"with" is the word to look for; copy each line of the listing where it occurs.
↓↓↓
# ML estimates for known or invented materials (not calculations)

Crystal, Space group, Case, Theory, Remark, Result
Ge4 Na10 O13, #2, F_O center, ML-hybrid DFT (HSE06), further charges may be stable, (0/+1) CTL above the VBM 3.64 eV
As1 Ge1 Pd2 Sr1 (001), #107, -, ML-DFT (r2SCAN), -, E_vac − EF 2.02 eV
Ti5NbSn2, P-4m2, "Nb migration by the interstitial mechanism, path: the easiest", ML-r2SCAN on a learned potential's paths, -, diffusion barrier 0.39 eV
Ag17 Bi1, #12, -, "ML-r2SCAN, from the Fermi surface", -, average Drude plasma frequency 5.70 eV
Ba1 Cu1 Hg1 I6 Zn1, #5, -, ML-DFT (r2SCAN), -, ion-clamped dielectric constant (r²SCAN) 4.41
Sb, #166, Rh as a dilute alloying solute, ML-r2SCAN+rVV10, -, solution energy relative to the elemental solute 0.23 eV
PdPuOTe2, P4/nmm, -, ML-DFT (r2SCAN), -, ΔEf -1.50 eV per atom
Al8 Au4 Co9 In3 Ru9 Sn3, #2, -, ML-DFT (r2SCAN), -, ΔEf -0.27 eV per atom
Lu2 S4 Sr1, #62, T = 300 K, ML-DFT (r2SCAN), -, kL (no isotope scattering) 2.99 W/m·K
Ag5 Cu2 Zn2, #2, -, ML-DFT (r2SCAN), -, modulus of elasticity in shear 29.3 GPa
MnP2, Pnnm, (101) surface, ML-r2SCAN+rVV10, -, E_vac − EF 5.10 eV
Hf13Zr12Ti3N27, C2/m, (001) surface, ML-DFT (r2SCAN), -, surface energy σ 2.04 J/m²
NbO/AlGaSb₂(110) Schottky contact, -, -, ML-DFT (r2SCAN), -, interfacial energy -0.43 J/m²
Fm-3m SrO(100) on P63mc MgTe(10-10), -, -, ML-r2SCAN+rVV10 with HSE06 band edges, -, barrier height for holes going from SrO to MgTe -1.31 eV
Ca1 In5 Pd1 (112), #123, -, ML-RPBE, -, E_ads(H) from RPBE 0.18 eV
monolayer MoSi₂N₄ on a Bi(0001) electrode, -, -, ML-r2SCAN+rVV10, -, unrelaxed work of adhesion 0.24 J/m²
monolayer MoS2 on Bi(0001), -, -, ML-r2SCAN+rVV10, -, unrelaxed work of adhesion 0.30 J/m²
"cubic RbMnF₃(100)/tetragonal LuVO₄(110) stack, fit 2", -, -, ML-r2SCAN+rVV10 with HSE06 band edges, -, barrier height for holes going from RbMnF₃ to LuVO₄ 1.14 eV
amorphous Hf64Al23Ti13 oxide, -, -, ML-r2SCAN+rVV10, a learned potential made the glass, formation energy -3.57 eV per atom
Ba2 Ga2 Pt1 Tl2 Zn3 (121̄), #6, -, ML-DFT (r2SCAN), -, surface energy σ 0.65 J/m²
GaSe(0001) (P6̄m2) with a tetragonal NbAs(001) overlayer, -, -, ML-r2SCAN+rVV10, this method failed a lab check, work of separation (WoS) 1.49 J/m²
amorphous SiO2/HfO2 with an oxide layer of Pm, -, -, ML-DFT (r2SCAN), a learned potential made the glass; this method failed a lab check; the HfO2 is largely crystalline, Vth shift -0.546 V
a-GeSnInOx (Ge:Sn:In = 52:42:6), -, -, ML-r2SCAN+rVV10, a learned potential made the glass, density 5.30 g/cm^3
"a-Ge–As–Te (13 at.% Ge, 28 at.% As and 59 at.% Te)", -, -, an ML model of a learned potential, -, density 5.26 g/cm^3
C13H16N6O, P-1, (1-10) surface, ML-DFT (r2SCAN), -, ionization energy 5.42 eV
V₂AlC/Ge(100) Schottky contact, -, -, ML-DFT (r2SCAN), -, interfacial energy 0.84 J/m²
Zr2H4Rb2N2O5, Pc, -, ML-r2SCAN+rVV10, -, effective mass of electrons 2.07 m_0
Ge1 Mg4 N4 (101̄), #14, from the bulk band edges, ML-DFT (r2SCAN), -, ionization energy 4.68 eV
BaMn3O6, Cc, -, ML-r2SCAN+U, -, hole effective mass 9.0 m_0
Au2 Ca2 Sn1, #71, -, ML-DFT (r2SCAN), -, bulk modulus K 62 GPa
Rh5 Sb5 V4, #82, T = 300 K, ML-r2SCAN+rVV10, -, kL (no isotope scattering) 11.3 W/m·K
YP, Fm-3m, (100) surface, ML-DFT (r2SCAN), -, E_vac − EF 4.06 eV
↑↑↑
# [RESULT OF THIS TASK]
Fm-3m SrO(100) on P63mc MgTe(10-10), -, -, ML-r2SCAN+rVV10 with HSE06 band edges, -, barrier height for holes going from SrO to MgTe -1.31 eV
"cubic RbMnF₃(100)/tetragonal LuVO₄(110) stack, fit 2", -, -, ML-r2SCAN+rVV10 with HSE06 band edges, -, barrier height for holes going from RbMnF₃ to LuVO₄ 1.14 eV
GaSe(0001) (P6̄m2) with a tetragonal NbAs(001) overlayer, -, -, ML-r2SCAN+rVV10, this method failed a lab check, work of separation (WoS) 1.49 J/m²
amorphous SiO2/HfO2 with an oxide layer of Pm, -, -, ML-DFT (r2SCAN), a learned potential made the glass; this method failed a lab check; the HfO2 is largely crystalline, Vth shift -0.546 V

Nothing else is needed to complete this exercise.